● **THE TASK**
Retype, character for character, the line containing "asymmetry of 0.92." along with each line after it through the end of the data, and only those.

··········

Simulation summary

r2SCAN meta-GGA gives an H atom (of a hydroxyl; nearest O at 0.987 and 1.84 Å; its O has In at 2.27 Å (which has 6 O), In at 2.27 Å (5 O), In at 2.40 Å (5 O)) at an O vacancy holding two H (charge +2; as one H on metal and a hydroxyl; the missing O was bonded to 3 In; nearest metals In at 1.9 Å, In at 2.1 Å, In at 2.3 Å, In at 3.1 Å and Ga at 3.3 Å) in amorphous In-Ga-Zn oxide (In:Ga:Zn = 2:1:1) (remark: such values missed their lab check, which had only other elements; a learned potential made the glass) a ²H C_Q of 0.226 MHz and an EFG tensor asymmetry of 0.07.
LAK on r2SCAN geometries predicts that an H atom (neighbours Ga at 1.53 Å (which has 3 O), Ga at 2.08 Å (5 O); nearest O at 2.26 and 2.42 Å) at interstitial H (charge -1; as H on metal; nearest metals Ga at 1.5 Å, Ga at 2.1 Å, In at 2.8 Å, Ga at 2.8 Å and In at 2.9 Å) in In-Ga-O in the amorphous phase (In:Ga at. ratio 1:2) (remark: such values missed their lab check, which had only other elements; a learned potential made the glass; usually not the lowest form at this charge) has a ²H C_Q of 0.093 MHz and an EFG tensor asymmetry of 0.14.
HSE06 on r2SCAN geometries predicts that an H atom (neighbours Ga at 1.56 Å (which has 3 O); nearest O at 2.65 and 2.67 Å) at an O vacancy holding two H (charge 0; as two H on metals; the missing O was bonded to 1 Ga and 2 Zn; nearest metals Ga at 1.8 Å, Zn at 2.0 Å, Zn at 2.8 Å, In at 2.9 Å and Ga at 3.7 Å) in amorphous InGaZnO4 with a low mass density of 4.75 g cm⁻³ (remark: such values missed their lab check, which had only other elements; a learned potential made the glass) has a ²H C_Q of 0.074 MHz and an EFG tensor asymmetry of 0.02.
LAK on r2SCAN geometries predicts that an H atom (neighbours In at 1.83 Å (which has 5 O), In at 1.96 Å (5 O); nearest O at 2.52 and 2.53 Å) at an O vacancy holding one H (charge -1; as H on metal; the missing O was bonded to 3 In; nearest metals In at 1.4 Å, In at 1.9 Å, In at 2.3 Å, In at 3.1 Å and In at 3.8 Å) in amorphous form of In2O3 (remark: such values missed their lab check, which had only other elements; a learned potential made the glass; metals trap two of the electrons, and in HSE06 such forms are almost never as stable as charge +1) has a ²H C_Q of 0.066 MHz and an EFG tensor asymmetry of 0.23.
LAK on r2SCAN geometries predicts that an H atom (neighbours Ga at 1.60 Å (which has 4 O), Ga at 2.09 Å (4 O); nearest O at 2.40 and 2.50 Å) at an O vacancy holding one H (charge +1; as H on metal; the missing O was bonded to 3 Ga; nearest metals Ga at 1.8 Å, Ga at 2.0 Å, Ga at 2.2 Å, Ga at 3.1 Å and Zn at 3.1 Å) in a-InGaZnO (In:Ga:Zn = 1:4:1) (remark: such values missed their lab check, which had only other elements; a learned potential made the glass) has a ²H C_Q of 0.082 MHz and an EFG tensor asymmetry of 0.11.
r2SCAN meta-GGA gives an H atom (neighbours Zn at 1.69 Å (which has 3 O), Zn at 1.79 Å (3 O); nearest O at 2.84 and 2.84 Å) at an O vacancy holding one H (charge +1; as H on metal; the missing O was bonded to 1 In and 3 Zn; nearest metals Zn at 1.9 Å, Zn at 2.0 Å, In at 2.3 Å, Zn at 2.4 Å and Zn at 3.1 Å) in In-Zn-O in the amorphous phase (In:Zn at. ratio 1:3) (remark: such values missed their lab check, which had only other elements; a learned potential made the glass; the sign means little, as η is near 1) a ²H C_Q of 0.036 MHz and an EFG tensor asymmetry of 0.94.
HSE06 on r2SCAN geometries gives an H atom (of a hydroxyl; nearest O at 0.973 and 2.50 Å; its O has In at 2.12 Å (which has 6 O), Zn at 2.13 Å (5 O), In at 2.31 Å (6 O)) at interstitial H (charge -1; as a hydroxyl; nearest metals In at 2.5 Å, Zn at 2.6 Å, In at 2.7 Å, In at 2.7 Å and In at 3.0 Å) in a-InGaZnO (In:Ga:Zn = 4:1:1) (remark: such values missed their lab check, which had only other elements; a learned potential made the glass; it may ionize in a larger cell; metals trap two of the electrons, and in HSE06 such forms are almost never as stable as charge +1) a ²H C_Q of 0.276 MHz and an EFG tensor asymmetry of 0.05.
r2SCAN meta-GGA gives an H atom (neighbours In at 1.78 Å (which has 5 O), In at 2.07 Å (4 O), In at 2.35 Å (6 O); nearest O at 2.50 and 2.58 Å; H at 2.21 Å) at an O vacancy holding two H (charge 0; as two H on metals; the missing O was bonded to 3 In; nearest metals In at 2.0 Å, In at 2.2 Å, In at 2.3 Å, Ga at 3.0 Å and Zn at 3.1 Å) in a-InGaZnO (In:Ga:Zn = 4:2:3) (remark: such values missed their lab check, which had only other elements; a learned potential made the glass) a ²H C_Q of 0.065 MHz and an EFG tensor asymmetry of 0.24.
LAK on r2SCAN geometries predicts that an H atom (neighbours Ga at 1.64 Å (which has 3 O), Ga at 1.94 Å (4 O); nearest O at 2.60 and 2.78 Å) at an O vacancy holding one H (charge +1; as H on metal; the missing O was bonded to 2 Ga and 1 Zn; nearest metals Ga at 1.9 Å, Ga at 2.0 Å, Ga at 3.2 Å, Ga at 3.3 Å and Zn at 3.5 Å) in amorphous Ga-Zn oxide (Ga:Zn = 5:1) (remark: such values missed their lab check, which had only other elements; a learned potential made the glass) has a ²H C_Q of 0.073 MHz and an EFG tensor asymmetry of 0.14.
r2SCAN meta-GGA gives an H atom (neighbours In at 1.77 Å (which has 4 O); nearest O at 2.58 and 2.85 Å) at interstitial H (charge -1; as H on metal; nearest metals In at 1.8 Å, Ga at 2.7 Å, In at 2.8 Å, Ga at 2.9 Å and Ga at 3.1 Å) in In-Ga-O in the amorphous phase (In:Ga at. ratio 1:1) (remark: such values missed their lab check, which had only other elements; a learned potential made the glass; usually not the lowest form at this charge) a ²H C_Q of 0.052 MHz and an EFG tensor asymmetry of 0.04.
LAK on r2SCAN geometries predicts that an H atom (of a hydroxyl; nearest O at 1.020 and 1.59 Å; its O has Ga at 1.87 Å (which has 3 O), Zn at 2.03 Å (4 O), Zn at 2.15 Å (4 O)) at an O vacancy holding two H (charge +2; as one H on metal and a hydroxyl; the missing O was bonded to 2 Ga and 1 Zn; nearest metals Ga at 1.8 Å, Ga at 1.9 Å, Zn at 2.3 Å, Zn at 2.7 Å and Zn at 3.6 Å) in Ga-Zn-O in the amorphous phase (Ga:Zn at. ratio 1:2) (remark: such values missed their lab check, which had only other elements; a learned potential made the glass) has a ²H C_Q of 0.149 MHz and an EFG tensor asymmetry of 0.10.
r2SCAN meta-GGA gives an H atom (neighbours In at 1.93 Å (which has 4 O), In at 2.05 Å (5 O); nearest O at 2.58 and 2.70 Å) at an O vacancy holding two H (charge 0; as two H on metals; the missing O was bonded to 2 In and 2 Zn; nearest metals In at 2.2 Å, In at 2.2 Å, Zn at 2.6 Å, Zn at 3.1 Å and In at 3.7 Å) in a-InGaZnO (In:Ga:Zn = 2:1:2) (remark: such values missed their lab check, which had only other elements; a learned potential made the glass) a ²H C_Q of -0.027 MHz and an EFG tensor asymmetry of 0.58.
LAK on r2SCAN geometries predicts that an H atom (neighbours Ga at 1.74 Å (which has 4 O), In at 1.91 Å (5 O); nearest O at 2.52 and 2.55 Å) at an O vacancy holding one H (charge +1; as H on metal; the missing O was bonded to 2 In and 1 Ga; nearest metals Ga at 1.6 Å, In at 2.2 Å, In at 2.6 Å, In at 3.2 Å and In at 3.6 Å) in a-InGaZnO (In:Ga:Zn = 3:1:1) (remark: such values missed their lab check, which had only other elements; a learned potential made the glass) has a ²H C_Q of 0.058 MHz and an EFG tensor asymmetry of 0.39.
r2SCAN meta-GGA predicts that an H atom (of a hydroxyl; nearest O at 0.986 and 2.01 Å; its O has Zn at 1.97 Å (which has 4 O), Zn at 2.05 Å (4 O), In at 2.31 Å (5 O)) at interstitial H (charge -1; as a hydroxyl; nearest metals Zn at 2.4 Å, Zn at 2.4 Å, Zn at 2.5 Å, Ga at 2.8 Å and In at 3.0 Å) in a-InGaZnO (In:Ga:Zn = 1:1:2) (remark: such values missed their lab check, which had only other elements; a learned potential made the glass; it may ionize in a larger cell; metals trap two of the electrons, and in HSE06 such forms are almost never as stable as charge +1) has a ²H C_Q of 0.238 MHz and an EFG tensor asymmetry of 0.03.
HSE06 on r2SCAN geometries predicts that an H atom (neighbours In at 1.73 Å (which has 4 O); nearest O at 2.56 and 2.73 Å) at interstitial H (charge -1; as H on metal; nearest metals In at 1.7 Å, Zn at 2.8 Å, In at 3.1 Å, Ga at 3.2 Å and Ga at 3.2 Å) in a-InGaZnO (In:Ga:Zn = 3:2:1) (remark: such values missed their lab check, which had only other elements; a learned potential made the glass; usually not the lowest form at this charge) has a ²H C_Q of 0.060 MHz and an EFG tensor asymmetry of 0.04.
r2SCAN meta-GGA predicts that an H atom (neighbours In at 1.79 Å (which has 4 O), In at 2.06 Å (5 O); nearest O at 2.49 and 2.63 Å) at interstitial H (charge -1; as H on metal; nearest metals In at 1.8 Å, In at 2.1 Å, Ga at 2.9 Å, In at 3.0 Å and Ga at 3.4 Å) in a-InGaZnO (In:Ga:Zn = 2:3:1) (remark: such values missed their lab check, which had only other elements; a learned potential made the glass; usually not the lowest form at this charge) has a ²H C_Q of 0.064 MHz and an EFG tensor asymmetry of 0.10.
r2SCAN meta-GGA predicts that an H atom (of a hydroxyl; nearest O at 0.974 and 2.18 Å; its O has In at 2.22 Å (which has 6 O), In at 2.24 Å (6 O), In at 2.65 Å (6 O)) at interstitial H (charge -1; as a hydroxyl; nearest metals Zn at 2.6 Å, In at 2.7 Å, In at 2.8 Å, Zn at 2.9 Å and In at 3.1 Å) in In-Zn-O in the amorphous phase (In:Zn at. ratio 2:1) (remark: such values missed their lab check, which had only other elements; a learned potential made the glass; it may ionize in a larger cell; metals trap two of the electrons, and in HSE06 such forms are almost never as stable as charge +1) has a ²H C_Q of 0.270 MHz and an EFG tensor asymmetry of 0.02.
LAK on r2SCAN geometries predicts that an H atom (neighbours Ga at 1.62 Å (which has 4 O), Ga at 1.89 Å (4 O); nearest O at 2.48 and 2.63 Å) at an O vacancy holding one H (charge -1; as H on metal; the missing O was bonded to 3 Ga; nearest metals Ga at 1.6 Å, In at 1.8 Å, Ga at 2.1 Å, Ga at 3.1 Å and Ga at 3.4 Å) in In-Ga-O in the amorphous phase (In:Ga at. ratio 1:5) (remark: such values missed their lab check, which had only other elements; a learned potential made the glass; metals trap two of the electrons, and in HSE06 such forms are almost never as stable as charge +1) has a ²H C_Q of 0.093 MHz and an EFG tensor asymmetry of 0.03.
r2SCAN meta-GGA gives an H atom (neighbours Ga at 1.64 Å (which has 3 O), Zn at 1.86 Å (3 O); nearest O at 2.75 and 2.87 Å) at an O vacancy holding one H (charge +1; as H on metal; the missing O was bonded to 1 In, 1 Ga and 1 Zn; nearest metals Ga at 1.8 Å, Zn at 2.0 Å, In at 2.5 Å, Zn at 3.3 Å and In at 3.8 Å) in amorphous In-Ga-Zn oxide (In:Ga:Zn = 5:1:6) (remark: such values missed their lab check, which had only other elements; a learned potential made the glass) a ²H C_Q of 0.062 MHz and an EFG tensor asymmetry of 0.40.
r2SCAN meta-GGA gives an H atom (of a hydroxyl; nearest O at 1.002 and 1.67 Å; its O has Ga at 1.92 Å (which has 4 O), Zn at 2.04 Å (4 O), In at 2.47 Å (6 O)) at interstitial H (charge +1; as a hydroxyl; nearest metals Zn at 2.2 Å, Ga at 2.4 Å, In at 2.5 Å, In at 2.8 Å and In at 2.9 Å) in a-InGaZnO (In:Ga:Zn = 5:1:3) (remark: such values missed their lab check, which had only other elements; a learned potential made the glass) a ²H C_Q of 0.183 MHz and an EFG tensor asymmetry of 0.09.
r2SCAN meta-GGA predicts that an H atom (neighbours Zn at 1.70 Å (which has 3 O), In at 2.15 Å (5 O), In at 2.24 Å (5 O); nearest O at 2.68 and 2.70 Å) at an O vacancy holding two H (charge +2; as one H on metal and a hydroxyl; the missing O was bonded to 3 In and 1 Zn; nearest metals Zn at 1.9 Å, In at 2.2 Å, In at 2.2 Å, In at 2.7 Å and Zn at 3.3 Å) in amorphous In-Zn oxide (In:Zn = 1:1) (remark: such values missed their lab check, which had only other elements; a learned potential made the glass; the structure isn't a minimum in HSE06) has a ²H C_Q of 0.037 MHz and an EFG tensor asymmetry of 0.52.
HSE06 on r2SCAN geometries gives an H atom (of a hydroxyl; nearest O at 0.986 and 1.70 Å; its O has Zn at 1.99 Å (which has 4 O), In at 2.15 Å (6 O)) at interstitial H (charge +1; as a hydroxyl; nearest metals Zn at 2.3 Å, Zn at 2.5 Å, In at 2.7 Å, Ga at 2.9 Å and Ga at 3.0 Å) in a-InGaZnO (In:Ga:Zn = 2:2:1) (remark: such values missed their lab check, which had only other elements; a learned potential made the glass; includes a lasting rearrangement of the glass) a ²H C_Q of 0.227 MHz and an EFG tensor asymmetry of 0.01.
LAK on r2SCAN geometries predicts that an H atom (neighbours In at 1.83 Å (which has 4 O), In at 1.97 Å (4 O); nearest O at 2.40 and 2.46 Å) at interstitial H (charge -1; as H on metal; nearest metals In at 1.8 Å, In at 2.0 Å, Ga at 2.4 Å, In at 2.9 Å and In at 3.5 Å) in amorphous In-Ga oxide (In:Ga = 3:1) (remark: such values missed their lab check, which had only other elements; a learned potential made the glass; usually not the lowest form at this charge; includes a lasting rearrangement of the glass; the sign means little, as η is near 1) has a ²H C_Q of 0.041 MHz and an EFG tensor asymmetry of 0.92.
HSE06 on r2SCAN geometries gives an H atom (neighbours Ga at 1.74 Å (which has 3 O), In at 1.90 Å (5 O); nearest O at 2.46 and 2.52 Å) at an O vacancy holding one H (charge +1; as H on metal; the missing O was bonded to 1 In and 2 Ga; nearest metals Ga at 1.9 Å, In at 2.0 Å, Ga at 2.9 Å, In at 3.1 Å and Zn at 3.3 Å) in amorphous In-Ga-Zn oxide (In:Ga:Zn = 1:2:1) (remark: such values missed their lab check, which had only other elements; a learned potential made the glass; includes a lasting rearrangement of the glass) a ²H C_Q of 0.078 MHz and an EFG tensor asymmetry of 0.04.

··········

● **SOLUTION FOR THIS EXERCISE**
LAK on r2SCAN geometries predicts that an H atom (neighbours In at 1.83 Å (which has 4 O), In at 1.97 Å (4 O); nearest O at 2.40 and 2.46 Å) at interstitial H (charge -1; as H on metal; nearest metals In at 1.8 Å, In at 2.0 Å, Ga at 2.4 Å, In at 2.9 Å and In at 3.5 Å) in amorphous In-Ga oxide (In:Ga = 3:1) (remark: such values missed their lab check, which had only other elements; a learned potential made the glass; usually not the lowest form at this charge; includes a lasting rearrangement of the glass; the sign means little, as η is near 1) has a ²H C_Q of 0.041 MHz and an EFG tensor asymmetry of 0.92.
HSE06 on r2SCAN geometries gives an H atom (neighbours Ga at 1.74 Å (which has 3 O), In at 1.90 Å (5 O); nearest O at 2.46 and 2.52 Å) at an O vacancy holding one H (charge +1; as H on metal; the missing O was bonded to 1 In and 2 Ga; nearest metals Ga at 1.9 Å, In at 2.0 Å, Ga at 2.9 Å, In at 3.1 Å and Zn at 3.3 Å) in amorphous In-Ga-Zn oxide (In:Ga:Zn = 1:2:1) (remark: such values missed their lab check, which had only other elements; a learned potential made the glass; includes a lasting rearrangement of the glass) a ²H C_Q of 0.078 MHz and an EFG tensor asymmetry of 0.04.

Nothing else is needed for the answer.